PROBLEM - Print back every record below, exactly as it stands.

++++ EXERCISE MATERIALS ++++

Task: estimate the AM05 result for the As_Si defect in Ir2Si (Pnma) (substitution level 1/8) (remark: doubtful: it includes the strain energy of another functional's geometry).
Answer: substitution energy 2.0 eV

Task: estimate the rVV10 result for MoWS3Se (Pmn2_1).
Answer: m_e* 0.69 m_e

Q: What does PBEsol give for the (11-20) ScYAsTe surface (R3m) (8.0 Å thick film)?
A: The mean density of states in a window of roughly ±0.2 eV centred on E_F is 0.573 states/eV per atom.

Q: What does r2SCAN give for the (110) L21 GaMnCo2 surface (4.0 Å thick film)?
A: The magnetic moment per atom is 1.7 μB per atom.

Q: What does HISS give for Al2Co10Mo2NbTa (Imm2) (remark: doubtful: the cells may differ in a second way, such as a distortion that only some of them made, so their differences needn't come from the stated change)?
A: The mean density of states in a window of roughly ±0.4 eV centred on E_F is 0.341 states/eV per atom and the energy relative to the composition-weighted average of TaMoCo5Al and NbMoCo5Al in their Amm2 forms is -5.381 meV per atom.

Q: What does LDA give for the Va_P× defect in RhMnBaP2 (I-4m2) (supercell of 25 atoms)?
A: The mean density of states in a window of roughly ±0.4 eV centred on E_F is 0.626 states/eV per atom, the DOS spin polarization near E_F is -23.46 %, the net μ_spin per cell is 4.916 μB and the maximum site-projected spin moment is 2.698 μB.

Q: What does r2SCAN+rVV10 give for Hg7MnS8 (P-4m2) (dopants far apart)?
A: The net μ_spin per cell is 9.926 μB, the maximum site-projected spin moment is 4.303 μB and the E(pair) − E(isolated defects) is 0.006 eV.

Task: estimate the r2SCAN result for the (100) surface of MgZn2Te3 (I-4m2) (10.9 Å film).
Answer: valence band maximum below the vacuum level 5.6 eV

Q: What does r2SCAN+D3(BJ)+SOC give for the (100) Sn4AgSe5 surface (I4/m) (9.2 Å thick film)?
A: The mean density of states in a window of roughly ±0.2 eV centred on E_F is 0.301 states/eV per atom.

Task: estimate the HISS result for the (10-10) SrRa2Po3 surface (P-3m1) (4.4 Å thick film).
Answer: calculated bandgap energy 0.8 eV

Task: estimate the LDA result for the Va_Sb× defect (site 2 of 3) in Al5GaAs3Sb3 (Pm) (pure-element reservoirs, 24-atom supercell) (remark: doubtful: it includes the strain energy of another functional's geometry).
Answer: ΔE_f 3.4 eV

Q: What does r2SCAN+SOC give for the (11-20) NiAs-type scandium monotelluride surface (10.1 Å thick film) (remark: doubtful: it includes the strain energy of another functional's geometry)?
A: The γ_surf is 0.8 J m⁻².

Q: What does HSE06 give for the S_Se× defect in Cd2SSe (P-4m2) (supercell of 32 atoms)?
A: The calculated widest gap in the density of states around E_F is 1.716 eV and the calculated energy gap between occupied and unoccupied states is 1.716 eV.

Q: What does HISS give for the (110) surface of RbTlS (C2/m) (8.4 Å film)?
A: The electron affinity χ is 2.1 eV.

Q: What does HSE06 give for the (001) LaBrI2 surface (P2_1/m) (22.5 Å thick film)?
A: The calculated E_g^dir is 3.624 eV.

Q: What does HSE06 give for the (010) Zn4Au2Mg3 surface (C2/m) (4.3 Å thick film)?
A: The calculated bandgap energy is 0.0 eV.

Q: What does r2SCAN+SOC give for a neutral Zn-on-Ru antisite (next to 6 Ru, 6 Ti and 2 Zn) in Ti5Ru6Zn (Immm) (24-atom cell)?
A: The mean density of states in a window of roughly ±0.4 eV centred on E_F is 0.385 states/eV per atom.

Q: What does PBEsol give for the P_O defect (4-fold site) in ScLiSi2O6 (C2/c) (substitution level 1/24)?
A: The net μ_spin per cell is 1 μB and the maximum site-projected spin moment is 0.352 μB.

Q: What does HSE06 give for the Ir_Zr defect in ZrSiO4 (zirconium orthosilicate) (I4_1/amd) (substitution level 1/6)?
A: The calculated energy gap between occupied and unoccupied states is 2.278 eV, the net μ_spin per cell is 1 μB and the maximum site-projected spin moment is 0.712 μB.

Q: What does PET-OMat-S (machine-learned potential) give for the Va_V× defect (site 4 of 4) in RuV15 (Pm-3m) (Ru-rich environment, 32 atoms per supercell)?
A: The ΔE_f is 2.6 eV.

Task: estimate the PBEsol+D3(BJ) result for Cu2BaO3 (P2/m).
Answer: mean density of states in a window of roughly ±0.4 eV centred on E_F 0.303 states/eV per atom

Task: estimate the r2SCAN result for a (110)-oriented film of RhTa8 (thickness t ≈ 14 Å).
Answer: E_vac − E_F 4.9 eV

Q: What does MACE-MPA-0 (machine-learned potential) give for AlRuCrHf (F-43m)?
A: The ΔE_f is -0.4 eV per atom.

Q: What does HSE06 give for a (10-10)-oriented film of BiSrNa (thickness: approx. 7 Å, indexing: ordered cell, substitution: Ca for outermost Sr)?
A: The calculated bandgap energy is 0.6 eV.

++++

WRITTEN REPLY -
Task: estimate the AM05 result for the As_Si defect in Ir2Si (Pnma) (substitution level 1/8) (remark: doubtful: it includes the strain energy of another functional's geometry).
Answer: substitution energy 2.0 eV

Task: estimate the rVV10 result for MoWS3Se (Pmn2_1).
Answer: m_e* 0.69 m_e

Q: What does PBEsol give for the (11-20) ScYAsTe surface (R3m) (8.0 Å thick film)?
A: The mean density of states in a window of roughly ±0.2 eV centred on E_F is 0.573 states/eV per atom.

Q: What does r2SCAN give for the (110) L21 GaMnCo2 surface (4.0 Å thick film)?
A: The magnetic moment per atom is 1.7 μB per atom.

Q: What does HISS give for Al2Co10Mo2NbTa (Imm2) (remark: doubtful: the cells may differ in a second way, such as a distortion that only some of them made, so their differences needn't come from the stated change)?
A: The mean density of states in a window of roughly ±0.4 eV centred on E_F is 0.341 states/eV per atom and the energy relative to the composition-weighted average of TaMoCo5Al and NbMoCo5Al in their Amm2 forms is -5.381 meV per atom.

Q: What does LDA give for the Va_P× defect in RhMnBaP2 (I-4m2) (supercell of 25 atoms)?
A: The mean density of states in a window of roughly ±0.4 eV centred on E_F is 0.626 states/eV per atom, the DOS spin polarization near E_F is -23.46 %, the net μ_spin per cell is 4.916 μB and the maximum site-projected spin moment is 2.698 μB.

Q: What does r2SCAN+rVV10 give for Hg7MnS8 (P-4m2) (dopants far apart)?
A: The net μ_spin per cell is 9.926 μB, the maximum site-projected spin moment is 4.303 μB and the E(pair) − E(isolated defects) is 0.006 eV.

Task: estimate the r2SCAN result for the (100) surface of MgZn2Te3 (I-4m2) (10.9 Å film).
Answer: valence band maximum below the vacuum level 5.6 eV

Q: What does r2SCAN+D3(BJ)+SOC give for the (100) Sn4AgSe5 surface (I4/m) (9.2 Å thick film)?
A: The mean density of states in a window of roughly ±0.2 eV centred on E_F is 0.301 states/eV per atom.

Task: estimate the HISS result for the (10-10) SrRa2Po3 surface (P-3m1) (4.4 Å thick film).
Answer: calculated bandgap energy 0.8 eV

Task: estimate the LDA result for the Va_Sb× defect (site 2 of 3) in Al5GaAs3Sb3 (Pm) (pure-element reservoirs, 24-atom supercell) (remark: doubtful: it includes the strain energy of another functional's geometry).
Answer: ΔE_f 3.4 eV

Q: What does r2SCAN+SOC give for the (11-20) NiAs-type scandium monotelluride surface (10.1 Å thick film) (remark: doubtful: it includes the strain energy of another functional's geometry)?
A: The γ_surf is 0.8 J m⁻².

Q: What does HSE06 give for the S_Se× defect in Cd2SSe (P-4m2) (supercell of 32 atoms)?
A: The calculated widest gap in the density of states around E_F is 1.716 eV and the calculated energy gap between occupied and unoccupied states is 1.716 eV.

Q: What does HISS give for the (110) surface of RbTlS (C2/m) (8.4 Å film)?
A: The electron affinity χ is 2.1 eV.

Q: What does HSE06 give for the (001) LaBrI2 surface (P2_1/m) (22.5 Å thick film)?
A: The calculated E_g^dir is 3.624 eV.

Q: What does HSE06 give for the (010) Zn4Au2Mg3 surface (C2/m) (4.3 Å thick film)?
A: The calculated bandgap energy is 0.0 eV.

Q: What does r2SCAN+SOC give for a neutral Zn-on-Ru antisite (next to 6 Ru, 6 Ti and 2 Zn) in Ti5Ru6Zn (Immm) (24-atom cell)?
A: The mean density of states in a window of roughly ±0.4 eV centred on E_F is 0.385 states/eV per atom.

Q: What does PBEsol give for the P_O defect (4-fold site) in ScLiSi2O6 (C2/c) (substitution level 1/24)?
A: The net μ_spin per cell is 1 μB and the maximum site-projected spin moment is 0.352 μB.

Q: What does HSE06 give for the Ir_Zr defect in ZrSiO4 (zirconium orthosilicate) (I4_1/amd) (substitution level 1/6)?
A: The calculated energy gap between occupied and unoccupied states is 2.278 eV, the net μ_spin per cell is 1 μB and the maximum site-projected spin moment is 0.712 μB.

Q: What does PET-OMat-S (machine-learned potential) give for the Va_V× defect (site 4 of 4) in RuV15 (Pm-3m) (Ru-rich environment, 32 atoms per supercell)?
A: The ΔE_f is 2.6 eV.

Task: estimate the PBEsol+D3(BJ) result for Cu2BaO3 (P2/m).
Answer: mean density of states in a window of roughly ±0.4 eV centred on E_F 0.303 states/eV per atom

Task: estimate the r2SCAN result for a (110)-oriented film of RhTa8 (thickness t ≈ 14 Å).
Answer: E_vac − E_F 4.9 eV

Q: What does MACE-MPA-0 (machine-learned potential) give for AlRuCrHf (F-43m)?
A: The ΔE_f is -0.4 eV per atom.

Q: What does HSE06 give for a (10-10)-oriented film of BiSrNa (thickness: approx. 7 Å, indexing: ordered cell, substitution: Ca for outermost Sr)?
A: The calculated bandgap energy is 0.6 eV.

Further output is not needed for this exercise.